*Task prompt*. Return every entry below without altering a word.

BEGIN Given records

| formula | symmetry | case | functional | remark | result |
|---|---|---|---|---|---|
| Cd2Hg2Zn4Se5S3 | Pm | - | hybrid DFT (HSE06) | doubtful: it includes the strain energy of another functional's geometry | CdHgZn2S4–CdHgZn2Se4 mixing energy (R3m endmembers as reference) 8.364 meV/atom |
| Ti3Si | Pm-3n | Nb substituting for Ti, 1 in 24 | PET-OMAD-S (machine-learned potential) | - | energy of substitution 0.09 eV |
| Cu4Ag5(010) surface | Fmm2 | 17.6 Å film | hybrid DFT (HSE06) | - | E_vac − EF 4.14 eV |
| PdBaS2 | Cmcm | oxygen-on-sulfur substitution, 1 in 16 | hybrid DFT (HSE06) | - | calculated largest energy gap near the Fermi level 1.464 eV; calculated energy separation between the highest filled and lowest empty states 1.464 eV |
| Pt2SrAs2 | P21/c | - | DFT (r2SCAN) | - | ΔHf -0.86 eV/atom |
| Mg2Au2Ag | P4/mbm | (101) surface, 11.9 Å film | hybrid DFT (HSE06) | - | calculated energy band gap 0.00 eV |
| RhSrNaF6 | P312 | neutral copper interstitial defect, 27-atom cell, from the pure elements | hybrid DFT (HSE06) | - | formation energy 2.16 eV |
| B20 GaPd(001) surface | - | 9.8 Å film | hybrid DFT (HSE06) | doubtful | E_vac − EF 4.39 eV |
| Cu2Te | C2/m | - | r²SCAN+SOC | - | N(E) within ~0.4 eV of EF 0.224 states/eV per atom |
| BiRu2O6 | P-31m | neutral bismuth self-interstitial, 27-atom cell | DFT (r2SCAN) | - | N(E) within ~0.4 eV of EF 0.602 states/eV per atom |
| calcium metaplumbate(001) surface | Pnma | 5.7 Å film | r²SCAN+rVV10 | - | E_surf 1.21 J m⁻² |
| Ni5Pd2Co7 | P3m1 | - | SOGGA | - | N(E) within ~0.4 eV of EF 1.249 states/eV per atom; spin polarisation of the electronic states near the Fermi level -63.55 %; maximum local spin moment 1.764 μB |
| SnNiCuAg(10-10) surface | R-3m | 6.3 Å film | DFT (r2SCAN) | - | average nearest-neighbor distance 2.554 Å; extent of the slab's atomic coordinates along the surface normal 5.683 Å; shortest interatomic distance 2.391 Å |
| Rh2IrTa3 | P4/mmm | - | DFT (PBEsol) | - | atomic volume 15.5 Å^3/atom |
| Pb25Na2Se27 | Immm | close pair | GFN1-xTB (tight binding) | - | pair interaction energy (negative = attractive) 1.227 eV |
| CaSrTe4 | P4/nbm | neutral calcium-site vacancy, 24-atom cell, from the pure elements | DFT (PBEsol) | - | formation energy 3.87 eV |
| strontium dioxide | Cmcm | lanthanum-on-strontium substitution, 1 in 12 | hybrid DFT (HSE06) | doubtful: it includes the strain energy of another functional's geometry | energy of substitution -1.82 eV |
| YCoSn | Pnma | (100) surface, 3.6 Å film | hybrid DFT (HSE06) | - | calculated energy band gap 0.42 eV |
| Ru2Sr3LiO9 | P-3 | calcium-on-strontium substitution (site 1 of 2), 1 in 9 | optB88-vdW | - | N(E) within ~0.4 eV of EF 0.586 states/eV per atom |
| Ti2ZrHf6 | P6/mmm | - | MACE-MPA-0 (machine-learned potential) | - | incompressibility 125 GPa |
| NiRhScSi3 | C2/m | - | r²SCAN+rVV10 | - | N(E) within ~0.4 eV of EF 0.349 states/eV per atom |
| Ba2NiZn | R3m | - | DFT (PBEsol) | - | incompressibility 18 GPa |
| YPt6Ga | P4/mmm | neutral Pt vacancy (next to 8 Pt and 4 Y), 32-atom cell, from the pure elements | hybrid DFT (HSE06) | doubtful: it includes the strain energy of another functional's geometry | formation energy 1.84 eV |
| Y3CTe | Cmcm | - | v2-sregTM | - | N(E) within ~0.4 eV of EF 0.751 states/eV per atom |
| FrGaS2 | C2/c | - | hybrid DFT (HSE06) | - | calculated smallest valence-to-conduction band gap at the same k-point 4.023 eV |
| TiLaPO | P4/nmm | sulfur-on-phosphorus substitution, 1 in 8 | r²SCAN+SOC | - | N(E) within ~0.4 eV of EF 0.462 states/eV per atom |
| Ga4PdCu3Y3 | Imm2 | - | DFT (r2SCAN) | - | N(E) within ~0.4 eV of EF 0.532 states/eV per atom; Y3Pd4Ga4–Y3Cu4Ga4 mixing energy (Immm endmembers as reference) -1.890 meV/atom |
| trimagnesium dinitride(11-20) surface | R-3c | 8.1 Å film | r²SCAN+D3(BJ) | - | electron affinity (EA) 2.16 eV |
| SnMgSr(001) surface | Pnma | 8.7 Å film | TM | - | E_vac − E_VBM 2.49 eV |
| Ba2ZnPAs | P21/m | - | r²SCANh | - | calculated energy band gap 1.12 eV |
| NiMn2Cr(110) surface | P4/mmm | 8.2 Å film | DFT (PBEsol) | doubtful | N(E) within ~0.2 eV of EF 0.731 states/eV per atom; spin polarisation of the electronic states near the Fermi level -28.66 %; maximum local spin moment 3.108 μB |
| NiMo2Ti3 | P4/mmm | - | DFT (PBEsol) | - | elastic modulus C33 282.3 GPa; elastic modulus C44 26.74 GPa; Voigt-Reuss-Hill Poisson ratio ν_VRH 0.403 |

END Given records

*Task result*.
| formula | symmetry | case | functional | remark | result |
|---|---|---|---|---|---|
| Cd2Hg2Zn4Se5S3 | Pm | - | hybrid DFT (HSE06) | doubtful: it includes the strain energy of another functional's geometry | CdHgZn2S4–CdHgZn2Se4 mixing energy (R3m endmembers as reference) 8.364 meV/atom |
| Ti3Si | Pm-3n | Nb substituting for Ti, 1 in 24 | PET-OMAD-S (machine-learned potential) | - | energy of substitution 0.09 eV |
| Cu4Ag5(010) surface | Fmm2 | 17.6 Å film | hybrid DFT (HSE06) | - | E_vac − EF 4.14 eV |
| PdBaS2 | Cmcm | oxygen-on-sulfur substitution, 1 in 16 | hybrid DFT (HSE06) | - | calculated largest energy gap near the Fermi level 1.464 eV; calculated energy separation between the highest filled and lowest empty states 1.464 eV |
| Pt2SrAs2 | P21/c | - | DFT (r2SCAN) | - | ΔHf -0.86 eV/atom |
| Mg2Au2Ag | P4/mbm | (101) surface, 11.9 Å film | hybrid DFT (HSE06) | - | calculated energy band gap 0.00 eV |
| RhSrNaF6 | P312 | neutral copper interstitial defect, 27-atom cell, from the pure elements | hybrid DFT (HSE06) | - | formation energy 2.16 eV |
| B20 GaPd(001) surface | - | 9.8 Å film | hybrid DFT (HSE06) | doubtful | E_vac − EF 4.39 eV |
| Cu2Te | C2/m | - | r²SCAN+SOC | - | N(E) within ~0.4 eV of EF 0.224 states/eV per atom |
| BiRu2O6 | P-31m | neutral bismuth self-interstitial, 27-atom cell | DFT (r2SCAN) | - | N(E) within ~0.4 eV of EF 0.602 states/eV per atom |
| calcium metaplumbate(001) surface | Pnma | 5.7 Å film | r²SCAN+rVV10 | - | E_surf 1.21 J m⁻² |
| Ni5Pd2Co7 | P3m1 | - | SOGGA | - | N(E) within ~0.4 eV of EF 1.249 states/eV per atom; spin polarisation of the electronic states near the Fermi level -63.55 %; maximum local spin moment 1.764 μB |
| SnNiCuAg(10-10) surface | R-3m | 6.3 Å film | DFT (r2SCAN) | - | average nearest-neighbor distance 2.554 Å; extent of the slab's atomic coordinates along the surface normal 5.683 Å; shortest interatomic distance 2.391 Å |
| Rh2IrTa3 | P4/mmm | - | DFT (PBEsol) | - | atomic volume 15.5 Å^3/atom |
| Pb25Na2Se27 | Immm | close pair | GFN1-xTB (tight binding) | - | pair interaction energy (negative = attractive) 1.227 eV |
| CaSrTe4 | P4/nbm | neutral calcium-site vacancy, 24-atom cell, from the pure elements | DFT (PBEsol) | - | formation energy 3.87 eV |
| strontium dioxide | Cmcm | lanthanum-on-strontium substitution, 1 in 12 | hybrid DFT (HSE06) | doubtful: it includes the strain energy of another functional's geometry | energy of substitution -1.82 eV |
| YCoSn | Pnma | (100) surface, 3.6 Å film | hybrid DFT (HSE06) | - | calculated energy band gap 0.42 eV |
| Ru2Sr3LiO9 | P-3 | calcium-on-strontium substitution (site 1 of 2), 1 in 9 | optB88-vdW | - | N(E) within ~0.4 eV of EF 0.586 states/eV per atom |
| Ti2ZrHf6 | P6/mmm | - | MACE-MPA-0 (machine-learned potential) | - | incompressibility 125 GPa |
| NiRhScSi3 | C2/m | - | r²SCAN+rVV10 | - | N(E) within ~0.4 eV of EF 0.349 states/eV per atom |
| Ba2NiZn | R3m | - | DFT (PBEsol) | - | incompressibility 18 GPa |
| YPt6Ga | P4/mmm | neutral Pt vacancy (next to 8 Pt and 4 Y), 32-atom cell, from the pure elements | hybrid DFT (HSE06) | doubtful: it includes the strain energy of another functional's geometry | formation energy 1.84 eV |
| Y3CTe | Cmcm | - | v2-sregTM | - | N(E) within ~0.4 eV of EF 0.751 states/eV per atom |
| FrGaS2 | C2/c | - | hybrid DFT (HSE06) | - | calculated smallest valence-to-conduction band gap at the same k-point 4.023 eV |
| TiLaPO | P4/nmm | sulfur-on-phosphorus substitution, 1 in 8 | r²SCAN+SOC | - | N(E) within ~0.4 eV of EF 0.462 states/eV per atom |
| Ga4PdCu3Y3 | Imm2 | - | DFT (r2SCAN) | - | N(E) within ~0.4 eV of EF 0.532 states/eV per atom; Y3Pd4Ga4–Y3Cu4Ga4 mixing energy (Immm endmembers as reference) -1.890 meV/atom |
| trimagnesium dinitride(11-20) surface | R-3c | 8.1 Å film | r²SCAN+D3(BJ) | - | electron affinity (EA) 2.16 eV |
| SnMgSr(001) surface | Pnma | 8.7 Å film | TM | - | E_vac − E_VBM 2.49 eV |
| Ba2ZnPAs | P21/m | - | r²SCANh | - | calculated energy band gap 1.12 eV |
| NiMn2Cr(110) surface | P4/mmm | 8.2 Å film | DFT (PBEsol) | doubtful | N(E) within ~0.2 eV of EF 0.731 states/eV per atom; spin polarisation of the electronic states near the Fermi level -28.66 %; maximum local spin moment 3.108 μB |
| NiMo2Ti3 | P4/mmm | - | DFT (PBEsol) | - | elastic modulus C33 282.3 GPa; elastic modulus C44 26.74 GPa; Voigt-Reuss-Hill Poisson ratio ν_VRH 0.403 |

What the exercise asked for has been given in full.